[Your assignment] Starting with the line containing "orthorhombic ZnTaO2N in" and going on through the line containing "Tl(0001) on top", return the lines of the data below exactly, and only those.

[Excerpted records]
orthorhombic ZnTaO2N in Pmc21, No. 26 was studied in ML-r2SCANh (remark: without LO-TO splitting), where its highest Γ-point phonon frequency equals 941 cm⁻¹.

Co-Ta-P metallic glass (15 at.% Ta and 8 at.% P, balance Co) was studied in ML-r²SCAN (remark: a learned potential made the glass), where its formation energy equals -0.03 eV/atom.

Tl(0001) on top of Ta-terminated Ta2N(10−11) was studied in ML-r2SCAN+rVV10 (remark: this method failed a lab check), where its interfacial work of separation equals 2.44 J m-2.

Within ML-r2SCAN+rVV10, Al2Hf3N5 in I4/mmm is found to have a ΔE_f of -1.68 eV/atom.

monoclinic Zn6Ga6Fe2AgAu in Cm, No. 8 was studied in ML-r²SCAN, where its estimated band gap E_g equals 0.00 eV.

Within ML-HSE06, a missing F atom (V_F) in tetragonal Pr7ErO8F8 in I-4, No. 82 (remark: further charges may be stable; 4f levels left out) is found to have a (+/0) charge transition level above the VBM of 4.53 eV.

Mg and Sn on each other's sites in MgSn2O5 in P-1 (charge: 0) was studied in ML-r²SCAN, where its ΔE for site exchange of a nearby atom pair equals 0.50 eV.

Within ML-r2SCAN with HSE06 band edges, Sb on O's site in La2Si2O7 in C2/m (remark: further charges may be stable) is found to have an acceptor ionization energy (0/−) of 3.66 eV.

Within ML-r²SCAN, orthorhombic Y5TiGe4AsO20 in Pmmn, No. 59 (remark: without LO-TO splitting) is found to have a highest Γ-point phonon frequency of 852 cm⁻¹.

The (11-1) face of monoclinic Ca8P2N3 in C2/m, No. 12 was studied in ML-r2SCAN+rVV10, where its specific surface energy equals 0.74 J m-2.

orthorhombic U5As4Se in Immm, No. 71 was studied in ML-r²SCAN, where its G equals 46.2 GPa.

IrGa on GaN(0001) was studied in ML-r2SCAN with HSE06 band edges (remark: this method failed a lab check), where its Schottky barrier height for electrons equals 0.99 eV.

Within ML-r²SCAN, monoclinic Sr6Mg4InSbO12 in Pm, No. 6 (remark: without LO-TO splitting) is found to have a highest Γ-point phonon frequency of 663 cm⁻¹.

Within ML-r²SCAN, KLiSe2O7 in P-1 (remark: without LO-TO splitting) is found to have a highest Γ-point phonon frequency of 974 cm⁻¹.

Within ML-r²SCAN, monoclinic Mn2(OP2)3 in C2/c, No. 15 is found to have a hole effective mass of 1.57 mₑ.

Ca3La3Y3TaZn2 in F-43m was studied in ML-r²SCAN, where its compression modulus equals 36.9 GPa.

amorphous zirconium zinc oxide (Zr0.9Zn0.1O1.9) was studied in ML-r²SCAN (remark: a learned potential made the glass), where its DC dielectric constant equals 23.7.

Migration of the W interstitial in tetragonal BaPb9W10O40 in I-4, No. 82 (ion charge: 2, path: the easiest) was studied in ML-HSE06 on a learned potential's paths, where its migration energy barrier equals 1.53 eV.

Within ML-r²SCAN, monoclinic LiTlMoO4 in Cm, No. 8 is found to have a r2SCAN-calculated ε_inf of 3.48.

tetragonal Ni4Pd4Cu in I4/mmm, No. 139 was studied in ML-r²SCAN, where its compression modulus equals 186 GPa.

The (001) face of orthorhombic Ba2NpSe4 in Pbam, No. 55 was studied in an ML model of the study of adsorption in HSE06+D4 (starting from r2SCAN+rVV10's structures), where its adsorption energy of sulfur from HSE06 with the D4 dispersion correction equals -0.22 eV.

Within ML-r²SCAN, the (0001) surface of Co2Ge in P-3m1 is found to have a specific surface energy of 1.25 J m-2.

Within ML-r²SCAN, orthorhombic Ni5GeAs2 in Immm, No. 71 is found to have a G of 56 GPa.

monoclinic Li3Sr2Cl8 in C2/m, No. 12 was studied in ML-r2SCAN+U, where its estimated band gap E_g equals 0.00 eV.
...
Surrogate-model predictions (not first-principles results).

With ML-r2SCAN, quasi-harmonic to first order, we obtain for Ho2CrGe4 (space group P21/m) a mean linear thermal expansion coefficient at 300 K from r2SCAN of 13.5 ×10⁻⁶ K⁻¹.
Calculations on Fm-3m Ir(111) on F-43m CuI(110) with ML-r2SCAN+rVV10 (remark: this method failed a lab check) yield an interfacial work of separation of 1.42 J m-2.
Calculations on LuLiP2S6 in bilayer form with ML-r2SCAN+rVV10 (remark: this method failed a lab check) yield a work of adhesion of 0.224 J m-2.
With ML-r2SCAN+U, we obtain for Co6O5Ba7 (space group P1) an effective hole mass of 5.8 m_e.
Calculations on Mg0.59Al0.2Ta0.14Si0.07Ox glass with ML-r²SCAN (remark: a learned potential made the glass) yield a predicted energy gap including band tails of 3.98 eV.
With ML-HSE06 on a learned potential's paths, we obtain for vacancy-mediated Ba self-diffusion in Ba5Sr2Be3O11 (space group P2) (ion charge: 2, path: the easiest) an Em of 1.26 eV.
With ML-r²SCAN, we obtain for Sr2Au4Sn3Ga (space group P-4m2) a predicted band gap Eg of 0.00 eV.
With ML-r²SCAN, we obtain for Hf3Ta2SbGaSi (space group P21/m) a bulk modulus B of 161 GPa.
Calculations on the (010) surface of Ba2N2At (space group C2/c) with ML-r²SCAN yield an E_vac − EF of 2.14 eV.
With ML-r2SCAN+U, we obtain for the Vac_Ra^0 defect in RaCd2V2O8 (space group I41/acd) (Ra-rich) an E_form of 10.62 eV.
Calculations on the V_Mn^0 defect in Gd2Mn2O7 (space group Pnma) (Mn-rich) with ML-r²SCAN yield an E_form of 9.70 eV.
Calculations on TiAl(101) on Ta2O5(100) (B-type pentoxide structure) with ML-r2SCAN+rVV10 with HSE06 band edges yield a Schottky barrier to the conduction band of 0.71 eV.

[Solution for this exercise]
orthorhombic ZnTaO2N in Pmc21, No. 26 was studied in ML-r2SCANh (remark: without LO-TO splitting), where its highest Γ-point phonon frequency equals 941 cm⁻¹.

Co-Ta-P metallic glass (15 at.% Ta and 8 at.% P, balance Co) was studied in ML-r²SCAN (remark: a learned potential made the glass), where its formation energy equals -0.03 eV/atom.

Tl(0001) on top of Ta-terminated Ta2N(10−11) was studied in ML-r2SCAN+rVV10 (remark: this method failed a lab check), where its interfacial work of separation equals 2.44 J m-2.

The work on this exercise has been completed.